Task goal:
Below are several entries. Transcribe exactly those lines that fall from the one with "r²SCAN gives cubic" through the one with "r²SCAN gives tetragonal", end lines included.
---
Simulation summary

Crystal  Space group  Case  experiment  Method  Remark  Calculated energy gap [eV]
HNSr  I4mm  (110) surface plane, film thickness 7.9 Å  -  DFT-HSE06  doubtful: the cell's symmetry or starting geometry may have kept it from a lower structure  1.6
BeTlCl3  C2/m  (110) surface, 13.6 Å film  -  DFT-HSE06  -  5.5
GaN (gallium mononitride)  P-6m2  -  GaN (hexagonal, P63mc): band gap = 3.44 eV (298 K)  DFT-HSE06  -  2.6
S4SnTe  Pmn2_1  2D sheet, 4 ML  -  DFT (LDA)  -  0.6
Calculated properties

Within HISS, the (0001) surface of IrZn2Ge [P63/mmc] (16.4 Å film) is found to have a DOS within ~0.2 eV of E_F of 0.151 states/eV per atom.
r²SCAN gives Sc4Al3Si (Pmm2) an electric field gradient (EFG) Vzz at silicon nuclei of -0.69 ×10²¹ V/m² and an electric field gradient asymmetry η at the silicon nucleus of 0.43.
r²SCAN+rVV10 gives monoclinic NaTcH2Cl8 (C2/m, #12) an electric field gradient (EFG) Vzz at sodium nuclei of -0.39 ×10²¹ V/m², an electric field gradient asymmetry η at the sodium nucleus of 0.41, a magnitude of CQ(Na) of 0.979 MHz, a highest pure quadrupole resonance frequency of sodium of 0.503 MHz, an electric field gradient (EFG) Vzz at technetium nuclei of -5.83 ×10²¹ V/m² and an electric field gradient asymmetry η at the technetium nucleus of 0.27.
r²SCAN predicts that orthorhombic V4Mn3Co (Pmmm, #47) has an electric field gradient (EFG) Vzz at cobalt nuclei of 0.68 ×10²¹ V/m², an electric field gradient asymmetry η at the cobalt nucleus of 0.10, a magnitude of CQ(Co) of 6.88 MHz and a highest pure quadrupole resonance frequency of cobalt of 1.47 MHz.
r²SCAN gives hexagonal YNiZn4 (P-6m2, #187) an electric field gradient (EFG) Vzz at yttrium nuclei of 4.47 ×10²¹ V/m², an electric field gradient asymmetry η at the yttrium nucleus of 0.00, an electric field gradient (EFG) Vzz at nickel nuclei of -1.11 ×10²¹ V/m², an electric field gradient asymmetry η at the nickel nucleus of 0.00, a magnitude of CQ(Ni) of 4.36 MHz and a highest pure quadrupole resonance frequency of nickel of 2.18 MHz.
r²SCAN gives cubic Sc2InS4 (Fd-3m, #227) an electric field gradient (EFG) Vzz at scandium nuclei of -1.10 ×10²¹ V/m², an electric field gradient asymmetry η at the scandium nucleus of 0.00, a magnitude of CQ(Sc) of 5.85 MHz, a highest pure quadrupole resonance frequency of scandium of 1.25 MHz, an electric field gradient (EFG) Vzz at indium nuclei of 0.00 ×10²¹ V/m² and an electric field gradient (EFG) Vzz at sulfur nuclei of 7.33 ×10²¹ V/m².
r²SCAN gives tetragonal CaZn2In2 (I4/mmm, #139) an electric field gradient (EFG) Vzz at calcium nuclei of 1.22 ×10²¹ V/m², an electric field gradient asymmetry η at the calcium nucleus of 0.00, a magnitude of CQ(Ca) of 1.20 MHz, a highest pure quadrupole resonance frequency of calcium of 0.257 MHz, an electric field gradient (EFG) Vzz at zinc nuclei of -3.57 ×10²¹ V/m² and an electric field gradient asymmetry η at the zinc nucleus of 0.00.
r²SCAN predicts that UGeSe (I4/mmm) has an electric field gradient (EFG) Vzz at germanium nuclei of -23.7 ×10²¹ V/m², an electric field gradient asymmetry η at the germanium nucleus of 0.55, a magnitude of CQ(Ge) of 112 MHz, a highest pure quadrupole resonance frequency of germanium of 18.3 MHz, an electric field gradient (EFG) Vzz at selenium nuclei of -2.03 ×10²¹ V/m² and an electric field gradient asymmetry η at the selenium nucleus of 0.00.
r²SCAN gives orthorhombic Zr3Ni2Ga6 (Pmmn, #59) an electric field gradient (EFG) Vzz at nickel nuclei of 1.92 ×10²¹ V/m², an electric field gradient asymmetry η at the nickel nucleus of 0.84, a magnitude of CQ(Ni) of 7.53 MHz and a highest pure quadrupole resonance frequency of nickel of 4.19 MHz.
---
Solution:
r²SCAN gives cubic Sc2InS4 (Fd-3m, #227) an electric field gradient (EFG) Vzz at scandium nuclei of -1.10 ×10²¹ V/m², an electric field gradient asymmetry η at the scandium nucleus of 0.00, a magnitude of CQ(Sc) of 5.85 MHz, a highest pure quadrupole resonance frequency of scandium of 1.25 MHz, an electric field gradient (EFG) Vzz at indium nuclei of 0.00 ×10²¹ V/m² and an electric field gradient (EFG) Vzz at sulfur nuclei of 7.33 ×10²¹ V/m².
r²SCAN gives tetragonal CaZn2In2 (I4/mmm, #139) an electric field gradient (EFG) Vzz at calcium nuclei of 1.22 ×10²¹ V/m², an electric field gradient asymmetry η at the calcium nucleus of 0.00, a magnitude of CQ(Ca) of 1.20 MHz, a highest pure quadrupole resonance frequency of calcium of 0.257 MHz, an electric field gradient (EFG) Vzz at zinc nuclei of -3.57 ×10²¹ V/m² and an electric field gradient asymmetry η at the zinc nucleus of 0.00.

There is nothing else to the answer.